> **Work required**
Take the entries below and print, exactly, the stretch from the line containing "N 6.475 4.46 -8.477" through the line containing "N 3.242 1.028 -5.867", both included.

> **Data supplied**
Relaxed point defects in Ga2MgGeN4 (Pmn21)

Each is one defect in a periodic cell, named by the atoms that it adds and removes. Nearby atoms may have rearranged, and its site needn't be the most stable one. Unless it was free, the lattice is the bulk crystal's, which may come from another functional.

Mg in place of one Ga atom (Ga15Ge8Mg9N32, charge -1), relaxed in r2SCAN:
64
Lattice="6.4747 5.5067 -5.1788 6.4747 -5.5067 -5.1788 -6.4747 5.5067 -5.1788" pbc="T T T"
N 6.47 4.46 -13.656
Ga 8.099 3.679 -12.95
Ga 4.848 3.673 -12.942
Ge 3.242 6.473 -12.938
N 3.309 1.002 -11.085
N 9.699 1.053 -11.066
N 3.242 6.563 -11.064
N 4.961 3.668 -10.993
N 7.989 3.667 -10.998
N 1.525 3.751 -11.019
N 1.508 9.175 -10.993
N 6.494 0.843 -10.883
Mg 1.609 1.833 -10.372
Ga 4.861 1.822 -10.361
Ge 0.017 4.554 -10.361
Mg 3.233 4.609 -10.382
Ga 1.605 7.344 -10.359
Ga 8.086 1.839 -10.35
Ge 6.474 4.545 -10.349
N 6.469 -1.038 -8.48
N 0.003 4.472 -8.477
N 6.475 4.46 -8.477
N -1.722 1.846 -8.405
N 4.755 1.839 -8.404
N 8.196 1.844 -8.4
N -1.713 7.355 -8.41
N 1.723 7.353 -8.41
N 3.239 -0.837 -8.288
N 9.721 -0.83 -8.307
N 1.717 1.84 -8.337
N 3.24 4.674 -8.289
Ga 4.85 -1.829 -7.76
Mg 0.008 0.907 -7.799
Mg 6.472 0.905 -7.788
Ga -1.622 3.679 -7.771
Ga 1.626 3.655 -7.764
Ga 4.847 3.668 -7.764
Ga 8.103 3.678 -7.76
Mg 0.002 6.414 -7.793
Ge 3.238 6.474 -7.759
Ga 8.101 -1.821 -7.75
Ge 3.222 0.975 -7.75
Ge -3.219 6.465 -7.744
N 3.242 1.028 -5.867
N 4.963 -1.842 -5.813
N 4.943 3.644 -5.82
N -1.508 3.662 -5.821
N 1.519 3.671 -5.804
N 6.402 -4.708 -5.733
N 0 0.839 -5.698
N 6.463 0.858 -5.703
Ga 4.871 -3.686 -5.183
Mg 3.242 -0.911 -5.207
Ga -1.606 1.839 -5.175
Ga 1.62 1.835 -5.171
Ga 4.857 1.83 -5.17
Ge 0.003 4.548 -5.171
Ge 6.449 4.55 -5.181
Mg -3.234 4.61 -5.205
Mg 3.24 4.61 -5.212
N -1.723 1.848 -3.23
N 1.731 1.845 -3.218
N 3.237 -0.846 -3.128
Mg 0 0.904 -2.605

Mg in place of one Ga atom (Ga15Ge8Mg9N32, charge +1), loosely relaxed in r2SCAN:
64
Lattice="6.4747 5.5067 -5.1788 6.4747 -5.5067 -5.1788 -6.4747 5.5067 -5.1788" pbc="T T T"
N 6.483 4.468 -13.663
Ga 4.865 3.697 -12.937
Ga 8.109 3.693 -12.947
N 3.061 1.601 -11.198
N 2.347 3.013 -11.23
N 9.639 1.046 -11.064
N 3.211 6.516 -11.056
N 5.069 3.703 -11.01
N 8.033 3.68 -10.991
N 1.5 9.186 -10.976
N 6.411 0.837 -10.84
Mg 3.345 4.563 -10.373
Ga 4.854 1.93 -10.345
Ga 8.046 1.85 -10.342
Ge 6.528 4.573 -10.334
Ga 1.631 7.358 -10.328
Mg 1.317 1.745 -10.139
N 6.482 4.462 -8.468
N 6.53 -1.079 -8.402
N 4.729 1.843 -8.414
N -1.748 1.862 -8.385
N 8.181 1.857 -8.396
N 0.002 4.469 -8.441
N -1.708 7.363 -8.418
N 1.7 7.358 -8.393
N 3.25 -0.818 -8.328
N 9.745 -0.815 -8.341
N 3.235 4.676 -8.297
N 1.664 1.824 -8.205
Ga 8.209 -1.939 -7.839
Ga 4.847 -1.83 -7.787
Mg 6.467 0.897 -7.819
Ge 9.686 0.958 -7.758
Ga 4.853 3.675 -7.774
Ge 3.215 6.477 -7.754
Mg -0.062 0.873 -7.727
Ge 3.221 0.967 -7.734
Ga -1.636 3.655 -7.697
Ga 1.658 3.67 -7.731
Ga 8.078 3.675 -7.736
Mg -0.007 6.446 -7.737
N 3.255 0.992 -5.864
N 6.29 -4.747 -5.756
N 4.971 -1.874 -5.811
N 4.941 3.609 -5.837
N -1.537 3.696 -5.761
N 1.509 3.697 -5.801
N 6.501 0.826 -5.721
N -0.038 0.854 -5.685
Ga 1.593 1.83 -5.275
Ga 4.786 -3.732 -5.157
Ga -1.643 1.83 -5.151
Ga 4.828 1.836 -5.171
Ge 6.419 4.523 -5.175
Mg 3.243 4.609 -5.228
Mg -3.28 4.653 -5.223
Mg 3.226 -0.913 -5.132
Ge 6.277 -0.861 -5.066
Ge 0.009 4.542 -5.116
N 1.686 1.788 -3.366
N -1.751 1.853 -3.216
N 3.25 -0.812 -3.005
Ge 3.201 1.031 -2.672
Mg -0.022 0.907 -2.625

Mg in place of one Ga atom (Ga15Ge8Mg9N32, atomic moments summing to 0.7 μB), loosely relaxed in r2SCAN:
64
Lattice="6.4747 5.5067 -5.1788 6.4747 -5.5067 -5.1788 -6.4747 5.5067 -5.1788" pbc="T T T"
N 6.469 4.469 -13.658
Ga 4.849 3.694 -12.926
Ga 8.105 3.699 -12.947
N 3.119 1.469 -11.193
N 2.429 2.904 -11.228
N 9.646 1.051 -11.063
N 3.2 6.52 -11.052
N 5.059 3.703 -10.997
N 8.034 3.694 -10.987
N 1.501 9.206 -10.975
N 6.433 0.839 -10.851
Mg 3.292 4.541 -10.379
Ga 4.873 1.913 -10.349
Ga 8.052 1.857 -10.345
Ge 0.012 4.581 -10.335
Ge 6.521 4.578 -10.33
Ga 1.601 7.362 -10.338
Mg 1.33 1.751 -10.143
N 6.473 4.465 -8.464
N 6.526 -1.08 -8.404
N 4.728 1.846 -8.415
N -1.754 1.86 -8.387
N 8.172 1.859 -8.396
N -0.01 4.48 -8.445
N -1.72 7.373 -8.416
N 1.699 7.367 -8.393
N 3.245 -0.812 -8.327
N 9.724 -0.814 -8.318
N 3.221 4.676 -8.296
N 1.659 1.824 -8.206
Ga 8.199 -1.956 -7.787
Ga 4.845 -1.827 -7.755
Mg 6.462 0.898 -7.787
Ge 9.681 0.967 -7.754
Ga 4.838 3.679 -7.77
Mg -0.016 6.43 -7.772
Ge 3.209 6.478 -7.755
Mg -0.068 0.879 -7.73
Ge 3.217 0.973 -7.73
Ga -1.62 3.673 -7.726
Ga 1.619 3.68 -7.733
Ga 8.077 3.68 -7.737
N 3.245 1.008 -5.862
N 6.293 -4.737 -5.75
N 4.975 -1.846 -5.802
N 4.923 3.628 -5.83
N -1.548 3.705 -5.771
N 1.506 3.695 -5.793
N -0.049 0.861 -5.683
N 6.463 0.88 -5.704
Ga 1.59 1.832 -5.264
Ga 4.794 -3.689 -5.168
Mg 3.264 -0.907 -5.15
Ga -1.659 1.844 -5.153
Ga 4.841 1.832 -5.173
Ge 6.41 4.531 -5.175
Mg 3.231 4.616 -5.211
Mg -3.28 4.695 -5.231
Ge 0.004 4.543 -5.116
N 1.684 1.775 -3.353
N -1.756 1.856 -3.216
N 3.242 -0.831 -3.037
Ge 3.21 1.002 -2.683
Mg -0.029 0.908 -2.619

> **Solution**
N 6.475 4.46 -8.477
N -1.722 1.846 -8.405
N 4.755 1.839 -8.404
N 8.196 1.844 -8.4
N -1.713 7.355 -8.41
N 1.723 7.353 -8.41
N 3.239 -0.837 -8.288
N 9.721 -0.83 -8.307
N 1.717 1.84 -8.337
N 3.24 4.674 -8.289
Ga 4.85 -1.829 -7.76
Mg 0.008 0.907 -7.799
Mg 6.472 0.905 -7.788
Ga -1.622 3.679 -7.771
Ga 1.626 3.655 -7.764
Ga 4.847 3.668 -7.764
Ga 8.103 3.678 -7.76
Mg 0.002 6.414 -7.793
Ge 3.238 6.474 -7.759
Ga 8.101 -1.821 -7.75
Ge 3.222 0.975 -7.75
Ge -3.219 6.465 -7.744
N 3.242 1.028 -5.867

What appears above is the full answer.